▶ **Exercise requirements**
Look below for the line that has "## P-3c1 Mg4Ta2O9(0001)/C2/m". Set down the lines from there through the line that has "work of separation: 3 J m⁻²", exactly as written.

****************************************

Estimated by a model fitted to DFT

Task: estimate the ML-HSE06 result for the C_O-Fe_Be complex in wurtzite BeO [P63mc] (remark: shallow levels aren't counted).
Answer: -1/-2 thermodynamic level below the CBM 3.62 eV

Task: estimate the surrogate HSE06 result for a Zn_Al substitution paired with substitutional Zn on the Al sublattice in wurtzite AlN [P63mc] (remark: shallow levels aren't counted).
Answer: -1/-2 thermodynamic level below the CBM 3.84 eV

Task: estimate the ML-HSE06 result for the Fe_Ga-Fe_i complex in β-Ga2O3 (remark: shallow levels aren't counted).
Answer: +2/+1 transition level relative to the CBM (downward) 2.27 eV

Task: estimate the ML-estimated HSE06 result for a nearest-neighbor pair of Mg at a Zr site and Mg on the Zr site in ZrSiO4 [I41/amd] (remark: shallow levels aren't counted).
Answer: depth of the -1/-2 level below the CBM 5.06 eV

Task: estimate the ML-estimated HSE06 result for the Zr vacancy and N on the O sublattice on neighbouring sites in Hf0.5Zr0.5O2 in hafnia's polar orthorhombic form, with Hf and Zr in alternate (001) planes (remark: shallow levels aren't counted).
Answer: distance of the 0/-1 level below the conduction band 3.06 eV

Q: What does ML-HSE06 give for the Al_Ga-Mn_Ga pair in InGaZnO4 [P2/m] (an ordered alloy) (remark: shallow levels aren't counted)?
A: The +1/0 transition level relative to the CBM (downward) is 1.83 eV.

Task: estimate the surrogate HSE06 result for the N_Ge-Pd_Ge pair in SiGe, ordered as zinc blende (the real alloy is random) (remark: shallow levels aren't counted).
Answer: ε(0/-1) measured down from the conduction band edge 0.6 eV

Task: estimate the estimated HSE06 result for an extra Si atom between lattice sites immediately neighbouring the Na_i defect in c-Si (remark: shallow levels aren't counted).
Answer: CBM-referenced depth of ε(+3/+1) 0.98 eV

Task: estimate the ML-predicted HSE06 result for Sb substituting for Al in the first coordination shell of the Ge-on-Al substitution in α-Al2O3 [R-3c] (remark: shallow levels aren't counted).
Answer: distance of the +1/-1 level below the conduction band 2.66 eV

Q: What does estimated HSE06 give for a Cu_i interstitial beside a Ti_Zn substitution in sphalerite ZnTe (remark: shallow levels aren't counted)?
A: The transition level below conduction band (+3/+2) is 2.18 eV.

Task: estimate the surrogate HSE06 result for one Ni atom in place of a host Hf atom in the first coordination shell of interstitial C in hafnon, HfSiO4 (remark: shallow levels aren't counted).
Answer: +3/+2 level below the conduction band minimum 6.47 eV

Task: estimate the ML-predicted HSE06 result for the nearest-neighbour pair of substitutional Sc on the Si site and interstitial K in 4H-SiC (remark: shallow levels aren't counted).
Answer: depth of the +1/0 level below the CBM 2.99 eV

Q: What does surrogate HSE06 give for substitutional calcium on the silicon sublattice next to hafnium in place of one silicon atom in quartz (SiO2) [P3221] (remark: shallow levels aren't counted)?
A: The -1/-2 transition level relative to the CBM (downward) is 4.24 eV.

Q: What does ML-estimated HSE06 give for the Be-on-Mg substitution directly beside the Na_i defect in MgO [Fm-3m] (remark: shallow levels aren't counted)?
A: The CBM-referenced depth of ε(+2/+1) is 6.46 eV.

Task: estimate the ML-HSE06 result for the nearest-neighbour pair of the Cl interstitial and the O_i defect in ZB InP (remark: shallow levels aren't counted).
Answer: transition level below conduction band (+1/-1) 0.49 eV

Q: What does surrogate HSE06 give for the Cu interstitial immediately neighbouring substitutional Na on the Hf site in monoclinic HfO2 (remark: shallow levels aren't counted)?
A: The E_C − ε(-2/-4) is 0.16 eV.

Q: What does ML-estimated HSE06 give for a nearest-neighbor pair of F on the O site and C replacing an O atom in quartz-type GeO2 (remark: shallow levels aren't counted)?
A: The transition level below conduction band (+1/0) is 2.87 eV.

Q: What does surrogate HSE06 give for substitutional Ni on the Ca sublattice beside a Br atom occupying a F site in fluorite CaF2 (remark: shallow levels aren't counted)?
A: The depth of the -1/-2 level below the CBM is 1.93 eV.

Machine-learning estimates, not calculations

## Co$_2$MnAl(110)/ZnAl$_2$Te$_4$(100) interface
estimated r²SCAN+rVV10 results
remark: this method failed a lab check: work of separation
interface separation energy: 1.15 J/m²

## Ti$_4$O$_5$(001)/InSb(100) interface
estimated r²SCAN+rVV10 results
remark: this method failed a lab check: work of separation
interface separation energy: 1.04 J/m²

## YIr$_2$(111)/cubic HfO$_2$(111) interface
estimated r²SCAN+rVV10 results
remark: this method failed a lab check: work of separation
interface separation energy: 1.89 J/m²

## V$_3$Sn(100)/In$_2$S$_3$(001) interface
estimated r²SCAN+rVV10 results
remark: this method failed a lab check: work of separation
interface separation energy: 2.13 J/m²

## R-3m HgIn(01-12) on R-3 ZnSnF6(01-12)
estimated r²SCAN+rVV10 results
remark: this method failed a lab check: work of separation
interface separation energy: 0.53 J/m²

## Ti$_8$C$_5$(0001)/V$_3$B$_2$(110) interface
estimated r²SCAN+rVV10 results
interface separation energy: 5.54 J/m²

## PrPt$_2$(110)/V$_3$S(110) interface
estimated r²SCAN+rVV10 results
interface separation energy: 2.99 J/m²

## Mo$_3$Si(100)/Ni$_3$Si(100) interface
estimated r²SCAN+rVV10 results
interface separation energy: 5.39 J/m²

## ZrS$_2$(0001)/AlP(111)A interface
estimated r²SCAN+rVV10 results
interface separation energy: 0.38 J/m²

## Pm-3m HoHg(110) on I-43d Bi4Ge3O12(100)
estimated r²SCAN+rVV10 results
remark: this method failed a lab check: work of separation
interface separation energy: 2.66 J/m²

## CrB(010)/FeSe$_2$(010) interface
estimated r²SCAN+rVV10 results
remark: this method failed a lab check: work of separation
interface separation energy: 2.39 J/m²

## AlGaN$_2$(100) [wurtzite (11-20)]/Ca$_3$Ti$_2$O$_7$(110) interface
estimated r²SCAN+rVV10 results
interface separation energy: 2.59 J/m²

## Fm-3m Pd(111) on C2/c LiTa3O8(110)
estimated r²SCAN+rVV10 results
remark: this method failed a lab check: work of separation
interface separation energy: 0.67 J/m²

## Li$_2$S(110)/RbTmS$_2$(0001) interface
estimated r²SCAN+rVV10 results
interface separation energy: 0.2 J/m²

## AgScSe$_2$(10$\bar{1}$0)/Pr$_2$O$_2$Te(101) interface
estimated r²SCAN+rVV10 results
interface separation energy: 0.88 J/m²

## Al(111)/NaN$_3$(01$\bar{1}$2) interface
estimated r²SCAN+rVV10 results
remark: this method failed a lab check: work of separation
interface separation energy: 0.31 J/m²

## AlNbO$_4$(001)/Sm$_2$O$_2$Te(101) interface
estimated r²SCAN+rVV10 results
interface separation energy: 0.85 J/m²

## LiPb(10$\bar{1}$1)/La$_2$O$_2$Te(103) interface
estimated r²SCAN+rVV10 results
remark: this method failed a lab check: work of separation
interface separation energy: 0.86 J/m²

## Y$_4$C$_5$(010)/TaB(001) interface
estimated r²SCAN+rVV10 results
interface separation energy: 3.64 J/m²

## K(110)/ScAlO$_3$(001) interface
estimated r²SCAN+rVV10 results
remark: this method failed a lab check: work of separation
interface separation energy: 0.74 J/m²

## P4mm BaTiO3(210) on I41/amd HfSiO4(110)
estimated r²SCAN+rVV10 results
interface separation energy: 1.29 J/m²

## HgIn(10$\bar{1}$4)/NbGa$_3$(101) interface
estimated r²SCAN+rVV10 results
interface separation energy: 1.93 J/m²

## Fm-3m Cu(100) on Fm-3m PaN(100)
estimated r²SCAN+rVV10 results
interface separation energy: 2.49 J/m²

## LiI(100)/Ag$_2$GeS$_3$(100) interface
estimated r²SCAN+rVV10 results
interface separation energy: 0.24 J/m²

## ZrRh$_3$(111)/Ru$_2$B$_3$(10$\bar{1}$2) interface
estimated r²SCAN+rVV10 results
interface separation energy: 5 J/m²

## Pm-3m ScRh3(100) on Fm-3m NdTe(100)
estimated r²SCAN+rVV10 results
interface separation energy: 2.95 J/m²

## Cu$_2$SnTe$_3$(101)/Sm(0001) interface
estimated r²SCAN+rVV10 results
interface separation energy: 1.94 J/m²

## Ta-terminated Ta$_2$B(001) (CuAl2 structure) covered by Na(110)
estimated r²SCAN+rVV10 results
remark: this method has passed no lab check, and failed one on pairs that react
work of interfacial separation per unit area: 1.43 J/m²

## Mg$_3$NF$_3$(100)/NiCl$_2$(0001) interface
estimated r²SCAN+rVV10 results
interface separation energy: 0.43 J/m²

## SrS$_2$(001)/In$_4$Te$_3$(010) interface
estimated r²SCAN+rVV10 results
interface separation energy: 0.58 J/m²

## Fm-3m TmN(100) on Fm-3m AgCl(100)
estimated r²SCAN+rVV10 results
interface separation energy: 0.92 J/m²

## P63mc GaN(11-20) on R-3m RbLaO2(10-14)
estimated r²SCAN+rVV10 results
interface separation energy: 1.54 J/m²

Calculated results with some random noise added

Compound & Symmetry & Case & Functional & Remark & Result \\
\hline
GaN & - & $\mathrm{Si_{Ga}}$-$\mathrm{Fe_{Ga}}$ pair & approximate HSE06 & - & E$_{bind}$ (positive means attraction) for $\mathrm{Fe_{Ga}}^{0}$ + $\mathrm{Si_{Ga}}^{+1}$ → ($\mathrm{Fe_{Ga}}$–$\mathrm{Si_{Ga}}$)$^{+1}$ -0.55 eV \\
4H-SiC & - & $\mathrm{Ti_{Si}}$-$\mathrm{Si_{C}}$ pair & approximate HSE06 & - & E$_{bind}$ (positive means attraction) for $\mathrm{Si_{C}}^{+1}$ + $\mathrm{Ti_{Si}}^{0}$ + 2 h⁺ → ($\mathrm{Si_{C}}$–$\mathrm{Ti_{Si}}$)$^{+3}$ 1.27 eV \\
cassiterite (SnO$_2$) & - & $\mathrm{V_{Sn}}$-$\mathrm{Sb_{Sn}}$ pair & approximate HSE06 & the host may rearrange around Sb_Sn–v_Sn(0); Sb_Sn–v_Sn can rearrange into a lower defect & (0/-2) defect level above the top of the valence band 1.85 eV \\
monoclinic HfO$_2$ & P2$_1$/c & $\mathrm{F_{i}}$-$\mathrm{Si_{Hf}}$ pair & approximate HSE06 & the host may rearrange around Si_Hf–F_i(0); Si_Hf–F_i can rearrange into a lower defect; the host may rearrange around F_i(0); F_i can rearrange into a lower defect & E$_{bind}$ (positive means attraction) for neutral pair from neutral constituents 0.69 eV \\
HfZrO4 & Pc & Al on Hf's site next to Sc on Hf's site, an ordered alloy & approximate HSE06 & the host may rearrange around Al_Hf–Sc_Hf(+1); the host may rearrange around Al_Hf(+1) & E$_{bind}$ (positive means attraction) for $\mathrm{Al_{Hf}}^{+1}$ + $\mathrm{Sc_{Hf}}^{0}$ → ($\mathrm{Al_{Hf}}$–$\mathrm{Sc_{Hf}}$)$^{+1}$ 1.22 eV \\
AlN & - & $\mathrm{Si_{Al}}$-$\mathrm{Ga_{Al}}$ pair & approximate HSE06 & - & (+1/-1) defect level above the top of the valence band 5.11 eV \\
diamond cubic Si & Fd-3m & C on Si's site next to Zn on Si's site & approximate HSE06 & - & E$_{bind}$ (positive means attraction) for $\mathrm{C_{Si}}^{0}$ + $\mathrm{Zn_{Si}}^{0}$ → ($\mathrm{C_{Si}}$–$\mathrm{Zn_{Si}}$)$^{0}$ 0.35 eV \\
cuprite (Cu$_2$O) & - & $\mathrm{H_{i}}$-$\mathrm{Cl_{O}}$ pair & approximate HSE06 & - & E$_{bind}$ (positive means attraction) for $\mathrm{Cl_{O}}^{+1}$ + $\mathrm{H_{i}}^{0}$ → ($\mathrm{Cl_{O}}$–$\mathrm{H_{i}}$)$^{+1}$ 0.56 eV \\
C & Fd-3m & Mg on C's site next to P on C's site & approximate HSE06 & - & (0/-1) defect level above the top of the valence band 3.1 eV \\
bixbyite In2O3 & Ia-3 & N on O's site & approximate HSE06 & N_O(+5) may not be converged & (+5/+4) defect level above the top of the valence band -0.04 eV \\
monoclinic ZrO2 & P21/c & Hf on Zr's site next to interstitial H & approximate HSE06 & - & E$_{bind}$ (positive means attraction) for $\mathrm{Hf_{Zr}}^{0}$ + $\mathrm{H_{i}}^{-1}$ → ($\mathrm{Hf_{Zr}}$–$\mathrm{H_{i}}$)$^{-1}$ 0.09 eV \\
θ-Al$_2$O$_3$ & C2/m & Be–vacancy pair moving on the Al sublattice, -4 charge state & approximate HSE06 & The guest and the vacancy have formal charges of one sign, so they may repel, and be kept together only by the definition & migration energy along [0 1 0] 2.25 eV \\
fluorite-type CaF$_2$ & Fm-3m & P diffusing interstitially, +5 charge state & approximate HSE06 & 7 of the search's elastic bands or relaxations gave no result, which could hide a lower path; In r2SCAN a form with the displaced host atom further from the guest, or the host further rearranged, lies up to 0.1 eV below the lowest compact form; In r2SCAN the search met a form with two or more host atoms on other elements' sites, 2.6 eV under the path's top & 3D migration energy barrier E$_m$ 2.54 eV \\
CdTe & - & $\mathrm{As_{Te}}$-$\mathrm{As_{Te}}$ pair & approximate HSE06 & a lower state of As_Te–As_Te(-1) may be missing & E$_{bind}$ (positive means attraction) for $\mathrm{As_{Te}}^{-1}$ + $\mathrm{As_{Te}}^{0}$ → ($\mathrm{As_{Te}}$–$\mathrm{As_{Te}}$)$^{-1}$ 0.13 eV \\
InP & - & $\mathrm{S_{P}}$-$\mathrm{Mg_{In}}$ pair & approximate HSE06 & - & E$_{bind}$ (positive means attraction) for $\mathrm{Mg_{In}}^{-1}$ + $\mathrm{S_{P}}^{+1}$ → ($\mathrm{Mg_{In}}$–$\mathrm{S_{P}}$)$^{0}$ 0.54 eV \\
ZnO & - & $\mathrm{Zn_{i}}$-$\mathrm{Cu_{Zn}}$ pair & approximate HSE06 & - & E$_{bind}$ (positive means attraction) for E$_F$ = E$_v$ + E$_g$/2 1.16 eV \\
zinc-blende BN & F-43m & Ta diffusing interstitially, +2 charge state, unpaired electrons: 1 & approximate r2SCAN & - & 3D migration energy barrier E$_m$ 2.72 eV \\
2H-WSe2 & P63/mmc & N on Se's site next to N on Se's site & approximate HSE06 & - & E$_{bind}$ (positive means attraction) for neutral pair from neutral constituents 0.13 eV \\
2H-MoS$_2$ & - & $\mathrm{V_{Mo}}$-$\mathrm{Re_{Mo}}$ pair & approximate HSE06 & - & (0/-1) defect level above the top of the valence band 0.5 eV \\
zinc-blende GaSb & F-43m & Be on Ga's site next to Zn on Ga's site & approximate HSE06 & - & E$_{bind}$ (positive means attraction) for neutral pair from neutral constituents -0.32 eV \\
Mo & - & Pd–vacancy pair moving on the Mo sublattice & approximate r2SCAN & - & 3D migration energy barrier E$_m$ 1.36 eV \\
ZrSiO4 & I41/amd & N on O's site next to a vacancy of O & approximate HSE06 & N_O–v_O(+4) may not be converged & (+4/+3) defect level above the top of the valence band 0.54 eV \\
orthorhombic Si$_2$N$_2$O & Cmc2$_1$ & K diffusing interstitially, +1 charge state & approximate r2SCAN & - & migration energy along [0 0 1] 0.52 eV \\
HfSiO4 & I41/amd & F on O's site next to interstitial H & approximate HSE06 & - & E$_{bind}$ (positive means attraction) for neutral pair from neutral constituents 4.04 eV \\
ceria (CeO2) & Fm-3m & Sc on Ce's site & approximate HSE06 & the host may rearrange around Sc_Ce(+1) & (+1/-1) defect level above the top of the valence band 1.22 eV \\
cubic Y$_2$O$_3$ & - & $\mathrm{V_{O}}$-$\mathrm{Hf_{Y}}$ pair & approximate HSE06 & - & (0/-1) defect level above the top of the valence band 5.39 eV \\
wurtzite BeO & P63mc & B on Be's site & approximate HSE06 & B_Be(-4) can rearrange into a lower defect; B_Be(-4) may not be converged & (-3/-4) defect level above the top of the valence band 8.54 eV \\
α-quartz SiO$_2$ & - & $\mathrm{V_{O}}$-$\mathrm{S_{O}}$ pair & approximate HSE06 & - & E$_{bind}$ (positive means attraction) for $\mathrm{S_{O}}^{0}$ + $\mathrm{V_{O}}^{-1}$ → ($\mathrm{S_{O}}$–$\mathrm{V_{O}}$)$^{-1}$ -0.02 eV \\
rhombohedral AlLaO$_3$ & - & $\mathrm{Mg_{Al}}$-$\mathrm{Ca_{La}}$ pair & approximate HSE06 & - & (0/-2) defect level above the top of the valence band 0.11 eV \\
beta-Ga2O3 & C2/m & Ca on Ga's site next to Zn on Ga's site & approximate HSE06 & - & (-1/-2) defect level above the top of the valence band 1.81 eV \\
AlAs & - & $\mathrm{Be_{Al}}$-$\mathrm{Be_{Al}}$ pair & approximate HSE06 & - & E$_{bind}$ (positive means attraction) for $\mathrm{Be_{Al}}^{-1}$ + $\mathrm{Be_{Al}}^{-1}$ + h⁺ → ($\mathrm{Be_{Al}}$–$\mathrm{Be_{Al}}$)$^{-1}$ 0.03 eV \\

Estimated by a model fitted to DFT

## R-3m Ti8C5(01-12)/Pa-3 ruthenium diselenide (100) junction
ML-predicted r2SCAN+rVV10 results
remark: this method failed a lab check: work of separation
work of separation: 2.35 J m⁻²

## Fm-3m thorium dioxide (110)/I41/amd BaCu2O2(001) junction
ML-predicted r2SCAN+rVV10 results
work of separation: 1.28 J m⁻²

## I4/mcm ditantalum silicide (101)/I-42d copper aluminum disulfide (101) junction
ML-predicted r2SCAN+rVV10 results
remark: this method failed a lab check: work of separation
work of separation: 2.04 J m⁻²

## Pa-3 magnesium ditelluride (110)/Cmc21 barium zinc fluoride (010) junction
ML-predicted r2SCAN+rVV10 results
work of separation: 0.4 J m⁻²

## I4/mmm Mn2Au(110) on I4/m Nb4N5(100)
ML-predicted r2SCAN+rVV10 results
work of separation: 2.2 J m⁻²

## Fm-3m Ir(110) on Pnma PrScO3(101)
ML-predicted r2SCAN+rVV10 results
remark: this method failed a lab check: work of separation
work of separation: 2.43 J m⁻²

## Im-3m Mo(110) on P-31c Ti6O(0001)
ML-predicted r2SCAN+rVV10 results
work of separation: 5.58 J m⁻²

## I4/mmm hafnium dihydride (112)/Cmc21 potassium triselenide (110) junction
ML-predicted r2SCAN+rVV10 results
remark: this method failed a lab check: work of separation
work of separation: 1.37 J m⁻²

## P63/mmc dihafnium sulfide (0001)/Fm-3m Co2MnSi(111) junction
ML-predicted r2SCAN+rVV10 results
work of separation: 4.61 J m⁻²

## P63/mmc Sr(0001) on I4/mmm Sr4As2O(101)
ML-predicted r2SCAN+rVV10 results
remark: this method failed a lab check: work of separation
work of separation: 0.66 J m⁻²

## Fd-3m PrMg2(100) on Im-3m Na(100)
ML-predicted r2SCAN+rVV10 results
work of separation: 0.89 J m⁻²

## Pm-3m HfIr3(100) on I-42d CuPN2(101)
ML-predicted r2SCAN+rVV10 results
remark: this method failed a lab check: work of separation
work of separation: 3.58 J m⁻²

## F-43m SiGe(110)/Fm-3m lanthanum nitride (100) junction
ML-predicted r2SCAN+rVV10 results
work of separation: 1.33 J m⁻²

## Pm-3m SrTl(111)/Fm-3m potassium hexachlorostannate (100) junction
ML-predicted r2SCAN+rVV10 results
remark: this method failed a lab check: work of separation
work of separation: 1.34 J m⁻²

## C2/m Nb2Se(001)/I4/mmm Sr4As2O(001) junction
ML-predicted r2SCAN+rVV10 results
remark: this method failed a lab check: work of separation
work of separation: 0.76 J m⁻²

## Pm-3m ErMg(111)/Pm-3m tetrairon nitride (100) junction
ML-predicted r2SCAN+rVV10 results
work of separation: 3.11 J m⁻²

## P63/mmc InGaO3(11-20)/P4/nmm BaZrN2(001) junction
ML-predicted r2SCAN+rVV10 results
work of separation: 2.02 J m⁻²

## P-3c1 Mg4Ta2O9(0001)/C2/m indium germanate (010) junction
ML-predicted r2SCAN+rVV10 results
work of separation: 2.09 J m⁻²

## P4132 Ta3Al2C(100)/Ibam Ba2ZnBi2(010) junction
ML-predicted r2SCAN+rVV10 results
remark: this method failed a lab check: work of separation
work of separation: 1.66 J m⁻²

## Fm-3m Cu(110) on P6/mmm LaCu2(10-10)
ML-predicted r2SCAN+rVV10 results
work of separation: 3 J m⁻²

## interface between zirconium(0001) and CuAl2-structured ditungsten boride (101)
ML-predicted r2SCAN+rVV10 results
remark: this method has passed no lab check, and failed one on pairs that react
work of separation: 5.18 J m⁻²

## Fm-3m platinum(111)/Fm-3m terbium monotelluride (100) junction
ML-predicted r2SCAN+rVV10 results
work of separation: 2.87 J m⁻²

## Pnma iridium monosilicide (011)/I4/mmm bismuth oxyselenide (112) junction
ML-predicted r2SCAN+rVV10 results
remark: this method failed a lab check: work of separation
work of separation: 2.04 J m⁻²

## Zr(0001) on CaO(110) (rock salt structure)
ML-predicted r2SCAN+rVV10 results
remark: this method failed a lab check: a work of adhesion's change between two substrates
work of separation: 2.18 J m⁻²

## Fm-3m lead(100)/P-4m2 Si3Ge(112) [diamond structure (110)] junction
ML-predicted r2SCAN+rVV10 results
remark: this method failed a lab check: work of separation
work of separation: 1.37 J m⁻²

## interface between niobium(110) and B-type pentoxide-structured niobium pentoxide (110)
ML-predicted r2SCAN+rVV10 results
remark: this method failed a lab check: a work of adhesion's change between two substrates
work of separation: 2.57 J m⁻²

## P63/mmc C(0001) on C2/c Cu6Sn5(110)
ML-predicted r2SCAN+rVV10 results
work of separation: 0.42 J m⁻²

## Pnnm OsP2(101) on I4/m Ba2CaWO6(110)
ML-predicted r2SCAN+rVV10 results
work of separation: 1.55 J m⁻²

## P-6m2 niobium nitride (10-12)/Fd-3m dititanium carbide (100) junction
ML-predicted r2SCAN+rVV10 results
work of separation: 4.19 J m⁻²

## P63/mmc cobalt(10-10)/P63/mmc nickel arsenide (10-10) junction
ML-predicted r2SCAN+rVV10 results
work of separation: 2.61 J m⁻²

## Im-3m niobium(100)/Fm-3m rubidium hexachlorostannate (100) junction
ML-predicted r2SCAN+rVV10 results
remark: this method failed a lab check: work of separation
work of separation: 0.56 J m⁻²

## I4/mcm dihafnium silicide (101)/P63/mcm Y5Ge3(10-10) junction
ML-predicted r2SCAN+rVV10 results
work of separation: 3.03 J m⁻²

****************************************

▶ **Written response**
## P-3c1 Mg4Ta2O9(0001)/C2/m indium germanate (010) junction
ML-predicted r2SCAN+rVV10 results
work of separation: 2.09 J m⁻²

## P4132 Ta3Al2C(100)/Ibam Ba2ZnBi2(010) junction
ML-predicted r2SCAN+rVV10 results
remark: this method failed a lab check: work of separation
work of separation: 1.66 J m⁻²

## Fm-3m Cu(110) on P6/mmm LaCu2(10-10)
ML-predicted r2SCAN+rVV10 results
work of separation: 3 J m⁻²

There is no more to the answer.